## Aim of the task
In the records below, the line with "Sm2MnZnO6, 2.15" opens the range and the line with "B2.85SiGa0.15 | 1.97 140" closes it; print that range exactly and nothing else.

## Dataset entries
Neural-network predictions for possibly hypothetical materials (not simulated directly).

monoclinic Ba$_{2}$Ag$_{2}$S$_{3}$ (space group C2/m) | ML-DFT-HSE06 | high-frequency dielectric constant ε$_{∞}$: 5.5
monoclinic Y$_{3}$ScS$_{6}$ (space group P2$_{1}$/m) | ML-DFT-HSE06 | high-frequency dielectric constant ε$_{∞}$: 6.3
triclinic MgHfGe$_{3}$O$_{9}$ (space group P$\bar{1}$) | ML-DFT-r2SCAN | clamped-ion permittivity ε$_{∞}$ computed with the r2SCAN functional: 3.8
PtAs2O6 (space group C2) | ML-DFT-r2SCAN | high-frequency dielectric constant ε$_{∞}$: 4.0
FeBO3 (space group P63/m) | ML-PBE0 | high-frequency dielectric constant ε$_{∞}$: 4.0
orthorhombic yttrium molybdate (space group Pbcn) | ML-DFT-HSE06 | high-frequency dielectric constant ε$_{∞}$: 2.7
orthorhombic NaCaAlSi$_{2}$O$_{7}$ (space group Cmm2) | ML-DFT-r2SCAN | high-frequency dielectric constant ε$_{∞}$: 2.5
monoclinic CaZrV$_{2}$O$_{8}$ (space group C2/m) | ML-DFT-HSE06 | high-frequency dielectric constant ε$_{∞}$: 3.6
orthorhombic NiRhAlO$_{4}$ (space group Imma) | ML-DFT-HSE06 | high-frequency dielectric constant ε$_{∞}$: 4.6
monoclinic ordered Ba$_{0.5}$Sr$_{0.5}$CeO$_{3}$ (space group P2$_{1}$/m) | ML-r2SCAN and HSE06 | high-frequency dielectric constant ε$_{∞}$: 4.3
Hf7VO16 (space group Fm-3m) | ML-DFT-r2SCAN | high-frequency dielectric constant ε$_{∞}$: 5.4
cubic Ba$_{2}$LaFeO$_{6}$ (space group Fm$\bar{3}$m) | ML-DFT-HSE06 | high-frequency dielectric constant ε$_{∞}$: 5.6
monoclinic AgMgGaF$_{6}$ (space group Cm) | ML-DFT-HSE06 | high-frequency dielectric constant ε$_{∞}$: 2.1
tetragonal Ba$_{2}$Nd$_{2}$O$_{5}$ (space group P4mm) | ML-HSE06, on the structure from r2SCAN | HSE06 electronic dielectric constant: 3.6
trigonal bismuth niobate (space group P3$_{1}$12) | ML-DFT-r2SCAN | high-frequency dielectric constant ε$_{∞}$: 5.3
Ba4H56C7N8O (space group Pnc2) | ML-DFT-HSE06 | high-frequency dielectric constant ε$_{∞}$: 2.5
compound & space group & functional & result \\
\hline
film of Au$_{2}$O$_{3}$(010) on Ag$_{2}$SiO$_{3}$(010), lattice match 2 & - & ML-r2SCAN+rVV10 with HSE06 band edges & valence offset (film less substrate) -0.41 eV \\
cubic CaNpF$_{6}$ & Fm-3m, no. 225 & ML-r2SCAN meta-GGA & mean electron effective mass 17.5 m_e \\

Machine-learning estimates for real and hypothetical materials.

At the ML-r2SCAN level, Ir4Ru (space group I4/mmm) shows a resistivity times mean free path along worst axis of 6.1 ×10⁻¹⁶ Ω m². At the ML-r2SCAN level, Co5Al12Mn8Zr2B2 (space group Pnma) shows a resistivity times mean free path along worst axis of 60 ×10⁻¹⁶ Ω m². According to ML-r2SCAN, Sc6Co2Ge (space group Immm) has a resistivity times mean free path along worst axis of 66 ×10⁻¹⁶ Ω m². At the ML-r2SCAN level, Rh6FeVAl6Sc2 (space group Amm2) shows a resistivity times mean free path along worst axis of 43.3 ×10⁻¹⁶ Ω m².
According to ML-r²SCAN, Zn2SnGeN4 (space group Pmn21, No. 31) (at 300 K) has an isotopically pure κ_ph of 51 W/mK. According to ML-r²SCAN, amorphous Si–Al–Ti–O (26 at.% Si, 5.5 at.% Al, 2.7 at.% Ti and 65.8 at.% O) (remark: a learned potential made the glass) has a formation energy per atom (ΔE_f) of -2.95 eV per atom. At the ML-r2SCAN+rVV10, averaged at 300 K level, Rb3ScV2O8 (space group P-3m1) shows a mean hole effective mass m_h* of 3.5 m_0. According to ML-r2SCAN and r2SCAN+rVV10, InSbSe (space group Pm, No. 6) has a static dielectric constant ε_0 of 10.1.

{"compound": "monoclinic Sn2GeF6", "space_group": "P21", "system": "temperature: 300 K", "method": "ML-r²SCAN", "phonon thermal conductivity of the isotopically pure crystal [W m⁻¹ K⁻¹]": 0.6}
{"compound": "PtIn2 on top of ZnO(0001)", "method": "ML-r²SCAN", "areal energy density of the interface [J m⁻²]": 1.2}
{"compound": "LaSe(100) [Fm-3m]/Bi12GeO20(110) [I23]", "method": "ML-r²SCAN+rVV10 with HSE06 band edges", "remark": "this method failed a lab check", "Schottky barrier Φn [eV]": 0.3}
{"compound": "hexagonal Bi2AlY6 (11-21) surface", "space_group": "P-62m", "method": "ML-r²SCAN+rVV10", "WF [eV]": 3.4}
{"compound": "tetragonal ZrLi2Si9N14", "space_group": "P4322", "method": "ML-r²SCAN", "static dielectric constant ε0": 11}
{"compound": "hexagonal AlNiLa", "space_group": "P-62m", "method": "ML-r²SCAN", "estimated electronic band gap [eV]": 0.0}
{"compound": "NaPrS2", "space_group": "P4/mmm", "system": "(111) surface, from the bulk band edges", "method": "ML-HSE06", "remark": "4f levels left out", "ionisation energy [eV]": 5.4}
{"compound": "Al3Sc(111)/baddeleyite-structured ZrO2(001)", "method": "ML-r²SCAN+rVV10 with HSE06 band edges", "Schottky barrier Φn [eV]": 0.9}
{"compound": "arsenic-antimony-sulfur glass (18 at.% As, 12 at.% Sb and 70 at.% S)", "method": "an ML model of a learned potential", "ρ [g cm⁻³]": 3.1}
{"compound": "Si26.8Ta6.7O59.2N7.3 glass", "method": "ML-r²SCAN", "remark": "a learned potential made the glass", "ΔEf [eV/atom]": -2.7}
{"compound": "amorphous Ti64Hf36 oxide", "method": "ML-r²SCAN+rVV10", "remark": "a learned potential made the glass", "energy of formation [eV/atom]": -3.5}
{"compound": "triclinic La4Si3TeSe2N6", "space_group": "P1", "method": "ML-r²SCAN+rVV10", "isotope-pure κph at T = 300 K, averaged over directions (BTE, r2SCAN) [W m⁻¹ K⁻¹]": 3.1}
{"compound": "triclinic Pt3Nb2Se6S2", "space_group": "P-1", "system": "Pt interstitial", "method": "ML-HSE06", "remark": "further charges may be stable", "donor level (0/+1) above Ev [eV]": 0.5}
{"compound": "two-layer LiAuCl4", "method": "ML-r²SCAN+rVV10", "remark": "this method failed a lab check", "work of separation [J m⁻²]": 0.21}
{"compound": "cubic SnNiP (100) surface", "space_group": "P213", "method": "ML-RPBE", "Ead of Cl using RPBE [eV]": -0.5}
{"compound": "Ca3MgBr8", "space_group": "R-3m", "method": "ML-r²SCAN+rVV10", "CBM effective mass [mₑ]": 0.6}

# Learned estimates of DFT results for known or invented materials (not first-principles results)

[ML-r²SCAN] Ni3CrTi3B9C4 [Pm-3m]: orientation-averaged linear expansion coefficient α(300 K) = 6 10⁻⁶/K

--

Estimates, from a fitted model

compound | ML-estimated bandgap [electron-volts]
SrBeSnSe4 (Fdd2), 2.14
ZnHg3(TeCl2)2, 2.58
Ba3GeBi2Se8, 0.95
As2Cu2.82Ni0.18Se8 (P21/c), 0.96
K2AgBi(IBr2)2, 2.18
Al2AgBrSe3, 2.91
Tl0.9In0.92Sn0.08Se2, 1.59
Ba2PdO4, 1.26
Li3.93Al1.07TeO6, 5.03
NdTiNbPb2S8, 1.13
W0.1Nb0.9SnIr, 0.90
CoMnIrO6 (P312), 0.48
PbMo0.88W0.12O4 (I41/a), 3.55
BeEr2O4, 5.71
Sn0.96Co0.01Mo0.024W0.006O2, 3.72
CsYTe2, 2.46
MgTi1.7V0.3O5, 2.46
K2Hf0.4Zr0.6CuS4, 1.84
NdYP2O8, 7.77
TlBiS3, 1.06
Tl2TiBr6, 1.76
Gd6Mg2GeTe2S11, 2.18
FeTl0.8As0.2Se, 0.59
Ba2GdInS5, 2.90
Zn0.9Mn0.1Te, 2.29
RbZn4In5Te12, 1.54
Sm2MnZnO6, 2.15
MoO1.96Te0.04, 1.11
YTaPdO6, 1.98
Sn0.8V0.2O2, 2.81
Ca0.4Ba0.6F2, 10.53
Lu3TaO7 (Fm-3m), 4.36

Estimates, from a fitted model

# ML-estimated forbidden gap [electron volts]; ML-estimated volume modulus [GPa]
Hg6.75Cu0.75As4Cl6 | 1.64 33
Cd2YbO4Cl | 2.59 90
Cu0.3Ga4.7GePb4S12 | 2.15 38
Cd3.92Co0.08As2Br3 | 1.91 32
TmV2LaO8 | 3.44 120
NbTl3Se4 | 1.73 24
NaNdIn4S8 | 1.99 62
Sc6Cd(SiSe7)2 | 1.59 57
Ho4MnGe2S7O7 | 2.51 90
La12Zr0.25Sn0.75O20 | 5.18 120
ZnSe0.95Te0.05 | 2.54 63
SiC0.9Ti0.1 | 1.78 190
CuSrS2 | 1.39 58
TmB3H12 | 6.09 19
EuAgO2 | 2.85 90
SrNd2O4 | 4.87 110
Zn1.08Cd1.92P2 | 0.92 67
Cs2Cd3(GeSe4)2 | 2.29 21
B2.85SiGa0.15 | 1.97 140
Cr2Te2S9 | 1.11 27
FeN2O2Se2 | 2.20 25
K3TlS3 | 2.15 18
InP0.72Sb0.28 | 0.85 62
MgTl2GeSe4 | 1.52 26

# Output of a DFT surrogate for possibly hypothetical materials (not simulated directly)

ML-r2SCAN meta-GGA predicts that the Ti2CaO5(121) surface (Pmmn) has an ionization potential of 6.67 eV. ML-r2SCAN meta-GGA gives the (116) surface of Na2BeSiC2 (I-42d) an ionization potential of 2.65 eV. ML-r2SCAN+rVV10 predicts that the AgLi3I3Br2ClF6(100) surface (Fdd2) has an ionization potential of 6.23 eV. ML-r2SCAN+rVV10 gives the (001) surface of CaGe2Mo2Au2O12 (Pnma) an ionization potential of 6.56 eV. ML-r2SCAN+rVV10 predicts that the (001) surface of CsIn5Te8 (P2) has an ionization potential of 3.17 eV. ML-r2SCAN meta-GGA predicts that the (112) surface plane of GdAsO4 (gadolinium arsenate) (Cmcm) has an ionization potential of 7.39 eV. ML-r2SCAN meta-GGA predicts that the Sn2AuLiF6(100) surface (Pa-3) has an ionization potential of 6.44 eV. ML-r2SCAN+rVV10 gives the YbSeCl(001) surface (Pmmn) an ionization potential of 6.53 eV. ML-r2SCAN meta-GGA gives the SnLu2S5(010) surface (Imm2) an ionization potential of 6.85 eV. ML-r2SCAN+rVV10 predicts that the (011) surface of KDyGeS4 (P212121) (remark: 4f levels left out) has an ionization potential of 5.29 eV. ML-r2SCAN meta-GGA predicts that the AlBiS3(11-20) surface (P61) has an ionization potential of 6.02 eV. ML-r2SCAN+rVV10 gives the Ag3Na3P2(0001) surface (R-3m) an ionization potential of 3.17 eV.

==

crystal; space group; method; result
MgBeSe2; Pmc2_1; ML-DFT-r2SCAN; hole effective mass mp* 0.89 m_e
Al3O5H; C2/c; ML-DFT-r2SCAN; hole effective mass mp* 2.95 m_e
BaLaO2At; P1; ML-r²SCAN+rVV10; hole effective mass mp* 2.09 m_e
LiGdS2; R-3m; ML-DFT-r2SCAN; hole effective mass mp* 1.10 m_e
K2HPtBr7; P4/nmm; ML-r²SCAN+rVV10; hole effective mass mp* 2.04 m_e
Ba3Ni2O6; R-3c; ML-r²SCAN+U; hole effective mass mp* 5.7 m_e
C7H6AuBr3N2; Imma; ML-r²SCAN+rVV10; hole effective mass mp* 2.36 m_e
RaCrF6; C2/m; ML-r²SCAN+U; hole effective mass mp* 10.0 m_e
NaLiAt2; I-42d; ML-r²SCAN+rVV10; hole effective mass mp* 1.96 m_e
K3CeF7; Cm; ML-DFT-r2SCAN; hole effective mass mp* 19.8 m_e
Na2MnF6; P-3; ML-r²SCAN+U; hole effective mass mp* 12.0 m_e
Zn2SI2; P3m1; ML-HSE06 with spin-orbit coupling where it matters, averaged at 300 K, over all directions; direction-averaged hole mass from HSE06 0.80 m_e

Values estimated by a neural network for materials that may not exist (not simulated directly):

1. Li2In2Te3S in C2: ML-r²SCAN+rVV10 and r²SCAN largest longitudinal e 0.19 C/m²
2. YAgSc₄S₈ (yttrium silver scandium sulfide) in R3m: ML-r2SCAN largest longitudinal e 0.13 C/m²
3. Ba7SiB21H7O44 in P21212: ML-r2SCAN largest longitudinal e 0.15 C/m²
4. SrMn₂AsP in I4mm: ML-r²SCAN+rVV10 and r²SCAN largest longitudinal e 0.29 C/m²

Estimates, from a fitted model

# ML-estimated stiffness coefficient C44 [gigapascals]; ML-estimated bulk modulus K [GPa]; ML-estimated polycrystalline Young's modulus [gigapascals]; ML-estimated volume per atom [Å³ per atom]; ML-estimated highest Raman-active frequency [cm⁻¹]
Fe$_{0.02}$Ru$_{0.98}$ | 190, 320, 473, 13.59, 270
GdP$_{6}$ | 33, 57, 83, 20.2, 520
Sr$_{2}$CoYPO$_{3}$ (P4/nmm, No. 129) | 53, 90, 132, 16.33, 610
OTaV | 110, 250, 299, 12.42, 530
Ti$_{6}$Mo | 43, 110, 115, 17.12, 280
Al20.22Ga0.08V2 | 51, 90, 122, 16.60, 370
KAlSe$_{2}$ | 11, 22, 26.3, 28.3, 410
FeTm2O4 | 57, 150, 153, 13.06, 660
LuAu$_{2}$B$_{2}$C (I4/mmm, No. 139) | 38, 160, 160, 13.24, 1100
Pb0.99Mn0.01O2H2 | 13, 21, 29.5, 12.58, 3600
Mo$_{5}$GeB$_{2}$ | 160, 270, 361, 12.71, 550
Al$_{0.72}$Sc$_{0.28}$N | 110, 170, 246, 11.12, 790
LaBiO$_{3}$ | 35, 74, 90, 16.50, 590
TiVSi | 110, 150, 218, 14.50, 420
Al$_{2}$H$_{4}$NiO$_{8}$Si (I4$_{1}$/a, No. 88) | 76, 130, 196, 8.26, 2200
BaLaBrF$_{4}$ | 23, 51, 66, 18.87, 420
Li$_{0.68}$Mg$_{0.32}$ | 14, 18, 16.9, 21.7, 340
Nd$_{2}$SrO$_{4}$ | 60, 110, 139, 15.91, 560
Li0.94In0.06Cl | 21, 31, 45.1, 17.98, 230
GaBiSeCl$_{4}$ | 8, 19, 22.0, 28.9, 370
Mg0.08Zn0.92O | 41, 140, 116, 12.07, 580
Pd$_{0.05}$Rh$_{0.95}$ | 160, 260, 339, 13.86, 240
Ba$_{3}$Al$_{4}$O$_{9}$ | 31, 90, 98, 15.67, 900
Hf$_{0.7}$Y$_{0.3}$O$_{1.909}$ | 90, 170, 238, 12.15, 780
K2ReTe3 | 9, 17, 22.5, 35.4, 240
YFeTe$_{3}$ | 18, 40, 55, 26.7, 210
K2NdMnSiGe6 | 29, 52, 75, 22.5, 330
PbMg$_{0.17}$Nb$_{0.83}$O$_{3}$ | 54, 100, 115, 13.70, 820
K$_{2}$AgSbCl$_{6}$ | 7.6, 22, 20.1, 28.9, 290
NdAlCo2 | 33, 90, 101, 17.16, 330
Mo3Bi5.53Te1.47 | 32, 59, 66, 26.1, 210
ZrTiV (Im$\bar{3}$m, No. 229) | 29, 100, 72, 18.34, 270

## Response to the task
Sm2MnZnO6, 2.15
MoO1.96Te0.04, 1.11
YTaPdO6, 1.98
Sn0.8V0.2O2, 2.81
Ca0.4Ba0.6F2, 10.53
Lu3TaO7 (Fm-3m), 4.36

Estimates, from a fitted model

# ML-estimated forbidden gap [electron volts]; ML-estimated volume modulus [GPa]
Hg6.75Cu0.75As4Cl6 | 1.64 33
Cd2YbO4Cl | 2.59 90
Cu0.3Ga4.7GePb4S12 | 2.15 38
Cd3.92Co0.08As2Br3 | 1.91 32
TmV2LaO8 | 3.44 120
NbTl3Se4 | 1.73 24
NaNdIn4S8 | 1.99 62
Sc6Cd(SiSe7)2 | 1.59 57
Ho4MnGe2S7O7 | 2.51 90
La12Zr0.25Sn0.75O20 | 5.18 120
ZnSe0.95Te0.05 | 2.54 63
SiC0.9Ti0.1 | 1.78 190
CuSrS2 | 1.39 58
TmB3H12 | 6.09 19
EuAgO2 | 2.85 90
SrNd2O4 | 4.87 110
Zn1.08Cd1.92P2 | 0.92 67
Cs2Cd3(GeSe4)2 | 2.29 21
B2.85SiGa0.15 | 1.97 140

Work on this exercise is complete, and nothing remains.